# WORK REQUEST
From the line containing "The anion of" down to the final entry below, restate each line word for word.
+ + +
Relaxed structures from a DFT study of gaseous BCl2(OH2); name: aquadichloroboron

They can include metastable forms and fragments. An ion may have rearranged or come apart. Learned potentials proposed many of the starting structures.

The neutral form of BCl2(OH2) (1 B, 2 Cl, 2 H and 1 O atoms, doublet), relaxed in ωB97X-D3(BJ):
6
pbc="F F F"
B 0.413 -0.774 0.109
Cl -1.141 -1.648 0.333
Cl 1.233 -0.094 1.564
O 0.008 0.536 -0.803
H 0.441 1.321 -0.431
H -0.956 0.66 -0.772

The cation of BCl2(OH2) (1 B, 2 Cl, 2 H and 1 O atoms, charge +1, singlet), relaxed in ωB97X-D3(BJ):
6
pbc="F F F"
B 0.144 -0.32 0.588
Cl -0.372 -1.931 0.647
Cl 0.947 0.644 1.725
O -0.163 0.373 -0.691
H 0.075 1.305 -0.847
H -0.63 -0.071 -1.423

The anion of BCl2(OH2) (1 B, 2 Cl, 2 H and 1 O atoms, charge -1, singlet), relaxed in ωB97X-D3(BJ):
6
pbc="F F F"
B 0.541 -0.87 -0.114
Cl 0.554 -2.733 -0.088
Cl 2.277 -0.379 -0.622
O -1.52 1.363 0.389
H -0.905 2.07 0.171
H -0.946 0.549 0.263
+ + +
# ANSWER BELOW
The anion of BCl2(OH2) (1 B, 2 Cl, 2 H and 1 O atoms, charge -1, singlet), relaxed in ωB97X-D3(BJ):
6
pbc="F F F"
B 0.541 -0.87 -0.114
Cl 0.554 -2.733 -0.088
Cl 2.277 -0.379 -0.622
O -1.52 1.363 0.389
H -0.905 2.07 0.171
H -0.946 0.549 0.263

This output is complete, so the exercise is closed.